Task details: Lines from the records below that contain the word "Cmmm" are to be copied out.

Information supplied:
----------

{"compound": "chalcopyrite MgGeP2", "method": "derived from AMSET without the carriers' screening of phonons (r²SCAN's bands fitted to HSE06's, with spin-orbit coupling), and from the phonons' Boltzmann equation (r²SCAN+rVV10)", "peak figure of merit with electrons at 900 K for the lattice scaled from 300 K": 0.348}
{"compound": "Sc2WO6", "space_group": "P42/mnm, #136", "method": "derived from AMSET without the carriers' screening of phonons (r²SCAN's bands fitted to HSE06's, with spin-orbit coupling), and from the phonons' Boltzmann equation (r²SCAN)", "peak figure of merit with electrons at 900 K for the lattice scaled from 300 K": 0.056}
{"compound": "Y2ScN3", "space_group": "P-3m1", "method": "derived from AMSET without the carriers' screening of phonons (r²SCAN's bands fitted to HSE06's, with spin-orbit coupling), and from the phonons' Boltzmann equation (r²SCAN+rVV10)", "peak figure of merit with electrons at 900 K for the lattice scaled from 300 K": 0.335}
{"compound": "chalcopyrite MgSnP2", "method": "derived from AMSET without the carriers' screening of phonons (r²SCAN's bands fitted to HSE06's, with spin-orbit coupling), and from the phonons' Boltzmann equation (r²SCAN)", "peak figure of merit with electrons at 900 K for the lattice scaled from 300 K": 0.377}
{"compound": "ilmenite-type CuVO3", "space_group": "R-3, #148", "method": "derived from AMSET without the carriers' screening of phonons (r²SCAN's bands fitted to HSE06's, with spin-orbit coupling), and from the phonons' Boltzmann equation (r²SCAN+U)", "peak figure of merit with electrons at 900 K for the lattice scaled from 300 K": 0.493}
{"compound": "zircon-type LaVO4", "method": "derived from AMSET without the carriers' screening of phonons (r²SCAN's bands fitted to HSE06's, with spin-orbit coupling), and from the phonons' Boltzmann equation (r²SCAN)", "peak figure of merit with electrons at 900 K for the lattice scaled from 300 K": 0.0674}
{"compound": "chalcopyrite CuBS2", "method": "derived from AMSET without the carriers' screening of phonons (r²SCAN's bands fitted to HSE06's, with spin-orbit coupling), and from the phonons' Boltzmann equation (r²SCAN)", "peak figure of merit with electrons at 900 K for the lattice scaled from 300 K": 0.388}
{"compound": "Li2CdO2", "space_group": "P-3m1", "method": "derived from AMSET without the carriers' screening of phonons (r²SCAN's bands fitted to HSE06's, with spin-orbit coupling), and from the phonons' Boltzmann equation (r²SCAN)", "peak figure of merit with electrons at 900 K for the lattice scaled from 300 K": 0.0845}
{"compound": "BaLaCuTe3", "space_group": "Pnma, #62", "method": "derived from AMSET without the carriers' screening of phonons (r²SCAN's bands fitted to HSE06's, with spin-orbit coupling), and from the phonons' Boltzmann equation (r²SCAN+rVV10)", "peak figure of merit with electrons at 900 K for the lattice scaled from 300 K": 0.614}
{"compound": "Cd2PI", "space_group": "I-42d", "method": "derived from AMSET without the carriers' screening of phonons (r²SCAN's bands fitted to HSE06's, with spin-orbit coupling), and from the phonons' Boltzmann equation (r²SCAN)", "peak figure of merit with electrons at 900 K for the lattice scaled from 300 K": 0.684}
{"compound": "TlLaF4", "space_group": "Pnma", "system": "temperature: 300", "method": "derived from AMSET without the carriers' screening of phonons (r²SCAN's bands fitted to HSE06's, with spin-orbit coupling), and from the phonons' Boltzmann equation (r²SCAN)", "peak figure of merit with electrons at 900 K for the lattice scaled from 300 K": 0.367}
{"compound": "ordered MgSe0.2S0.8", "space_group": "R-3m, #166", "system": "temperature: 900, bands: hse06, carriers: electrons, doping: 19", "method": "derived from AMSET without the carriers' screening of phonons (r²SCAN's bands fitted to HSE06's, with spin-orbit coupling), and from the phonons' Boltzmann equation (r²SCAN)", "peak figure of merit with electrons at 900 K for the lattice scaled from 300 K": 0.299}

----------

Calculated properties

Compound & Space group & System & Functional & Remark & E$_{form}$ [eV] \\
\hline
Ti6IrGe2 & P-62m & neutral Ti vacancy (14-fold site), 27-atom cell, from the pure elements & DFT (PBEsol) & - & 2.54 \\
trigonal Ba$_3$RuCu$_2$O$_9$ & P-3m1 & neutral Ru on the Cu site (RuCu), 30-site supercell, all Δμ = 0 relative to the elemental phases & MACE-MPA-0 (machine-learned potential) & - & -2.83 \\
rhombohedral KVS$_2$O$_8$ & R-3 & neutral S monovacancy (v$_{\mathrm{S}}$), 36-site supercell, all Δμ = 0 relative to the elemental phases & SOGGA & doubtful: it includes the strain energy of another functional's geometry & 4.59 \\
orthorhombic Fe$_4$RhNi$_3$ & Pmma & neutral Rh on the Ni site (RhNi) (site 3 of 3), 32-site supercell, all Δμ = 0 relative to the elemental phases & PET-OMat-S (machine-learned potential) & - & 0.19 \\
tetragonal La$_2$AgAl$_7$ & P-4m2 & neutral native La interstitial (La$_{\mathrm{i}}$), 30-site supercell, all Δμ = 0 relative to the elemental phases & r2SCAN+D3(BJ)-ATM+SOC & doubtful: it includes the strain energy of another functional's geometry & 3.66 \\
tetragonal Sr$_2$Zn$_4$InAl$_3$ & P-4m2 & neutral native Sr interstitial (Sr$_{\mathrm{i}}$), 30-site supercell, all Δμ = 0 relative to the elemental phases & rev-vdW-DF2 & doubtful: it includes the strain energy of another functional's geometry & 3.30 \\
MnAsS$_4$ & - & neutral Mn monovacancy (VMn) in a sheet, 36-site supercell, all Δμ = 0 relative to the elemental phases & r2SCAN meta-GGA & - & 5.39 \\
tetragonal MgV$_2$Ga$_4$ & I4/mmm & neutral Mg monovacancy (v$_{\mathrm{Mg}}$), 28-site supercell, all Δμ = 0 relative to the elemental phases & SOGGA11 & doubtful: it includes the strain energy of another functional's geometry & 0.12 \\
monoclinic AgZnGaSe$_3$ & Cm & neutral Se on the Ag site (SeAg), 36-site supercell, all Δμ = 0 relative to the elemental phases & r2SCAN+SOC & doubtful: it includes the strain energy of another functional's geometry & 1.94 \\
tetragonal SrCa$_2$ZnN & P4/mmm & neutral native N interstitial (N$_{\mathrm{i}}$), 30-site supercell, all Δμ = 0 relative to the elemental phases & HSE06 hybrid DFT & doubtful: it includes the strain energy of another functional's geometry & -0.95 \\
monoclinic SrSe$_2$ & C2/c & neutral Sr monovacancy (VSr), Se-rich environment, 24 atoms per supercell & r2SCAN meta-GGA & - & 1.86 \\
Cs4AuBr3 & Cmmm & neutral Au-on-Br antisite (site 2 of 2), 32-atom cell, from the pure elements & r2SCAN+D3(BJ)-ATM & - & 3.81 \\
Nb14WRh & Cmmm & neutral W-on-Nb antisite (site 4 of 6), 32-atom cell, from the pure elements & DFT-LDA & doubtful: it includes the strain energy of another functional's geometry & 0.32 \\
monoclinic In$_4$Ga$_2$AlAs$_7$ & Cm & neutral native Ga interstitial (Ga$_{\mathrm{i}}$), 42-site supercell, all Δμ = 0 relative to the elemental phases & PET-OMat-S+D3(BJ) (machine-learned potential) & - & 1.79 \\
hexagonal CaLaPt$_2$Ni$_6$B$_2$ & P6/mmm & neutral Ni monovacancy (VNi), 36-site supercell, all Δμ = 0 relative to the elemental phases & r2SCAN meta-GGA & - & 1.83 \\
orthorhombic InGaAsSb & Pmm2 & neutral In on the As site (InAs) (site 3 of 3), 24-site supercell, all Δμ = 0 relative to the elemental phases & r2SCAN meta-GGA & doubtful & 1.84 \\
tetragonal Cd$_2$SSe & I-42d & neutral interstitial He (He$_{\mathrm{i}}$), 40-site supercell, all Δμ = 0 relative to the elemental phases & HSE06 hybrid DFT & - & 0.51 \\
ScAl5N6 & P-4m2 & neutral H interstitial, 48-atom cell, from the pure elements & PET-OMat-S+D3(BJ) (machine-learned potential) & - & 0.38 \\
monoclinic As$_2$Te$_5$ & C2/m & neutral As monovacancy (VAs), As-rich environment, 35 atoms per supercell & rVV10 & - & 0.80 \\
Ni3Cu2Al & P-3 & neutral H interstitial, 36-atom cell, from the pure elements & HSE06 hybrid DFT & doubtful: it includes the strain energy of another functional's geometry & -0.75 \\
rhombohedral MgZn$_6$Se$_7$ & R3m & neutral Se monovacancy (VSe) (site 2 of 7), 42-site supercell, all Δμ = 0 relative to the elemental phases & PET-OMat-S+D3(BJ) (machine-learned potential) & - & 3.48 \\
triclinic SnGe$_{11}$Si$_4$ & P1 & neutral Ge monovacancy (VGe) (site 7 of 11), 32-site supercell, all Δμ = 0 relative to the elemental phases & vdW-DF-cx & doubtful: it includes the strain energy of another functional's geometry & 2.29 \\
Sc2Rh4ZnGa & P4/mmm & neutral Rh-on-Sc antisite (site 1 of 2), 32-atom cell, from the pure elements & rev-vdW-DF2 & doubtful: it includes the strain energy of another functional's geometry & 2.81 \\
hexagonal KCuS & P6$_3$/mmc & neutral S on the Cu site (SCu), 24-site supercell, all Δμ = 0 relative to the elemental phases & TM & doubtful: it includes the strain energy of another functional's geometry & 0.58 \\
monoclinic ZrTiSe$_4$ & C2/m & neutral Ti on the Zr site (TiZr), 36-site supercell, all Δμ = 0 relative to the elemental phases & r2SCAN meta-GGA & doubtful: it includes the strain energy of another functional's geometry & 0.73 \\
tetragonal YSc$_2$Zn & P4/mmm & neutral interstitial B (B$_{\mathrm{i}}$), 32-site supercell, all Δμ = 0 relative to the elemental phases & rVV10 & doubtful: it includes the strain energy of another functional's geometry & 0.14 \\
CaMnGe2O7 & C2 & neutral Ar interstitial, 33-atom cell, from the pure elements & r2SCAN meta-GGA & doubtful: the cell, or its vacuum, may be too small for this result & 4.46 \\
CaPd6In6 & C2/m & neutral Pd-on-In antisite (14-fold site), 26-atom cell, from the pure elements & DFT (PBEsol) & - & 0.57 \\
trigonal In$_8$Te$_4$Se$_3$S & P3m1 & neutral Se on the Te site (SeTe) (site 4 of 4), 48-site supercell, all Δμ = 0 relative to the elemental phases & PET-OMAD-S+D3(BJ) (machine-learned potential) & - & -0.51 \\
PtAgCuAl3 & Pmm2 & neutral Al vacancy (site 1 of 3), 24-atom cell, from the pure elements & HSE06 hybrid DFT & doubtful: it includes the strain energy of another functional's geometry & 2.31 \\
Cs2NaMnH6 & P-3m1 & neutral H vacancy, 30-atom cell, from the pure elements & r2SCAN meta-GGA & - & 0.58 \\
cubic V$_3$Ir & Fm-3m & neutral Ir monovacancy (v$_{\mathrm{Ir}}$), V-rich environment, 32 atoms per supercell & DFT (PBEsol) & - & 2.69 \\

----------

Result of the exercise:
Cs4AuBr3 & Cmmm & neutral Au-on-Br antisite (site 2 of 2), 32-atom cell, from the pure elements & r2SCAN+D3(BJ)-ATM & - & 3.81 \\
Nb14WRh & Cmmm & neutral W-on-Nb antisite (site 4 of 6), 32-atom cell, from the pure elements & DFT-LDA & doubtful: it includes the strain energy of another functional's geometry & 0.32 \\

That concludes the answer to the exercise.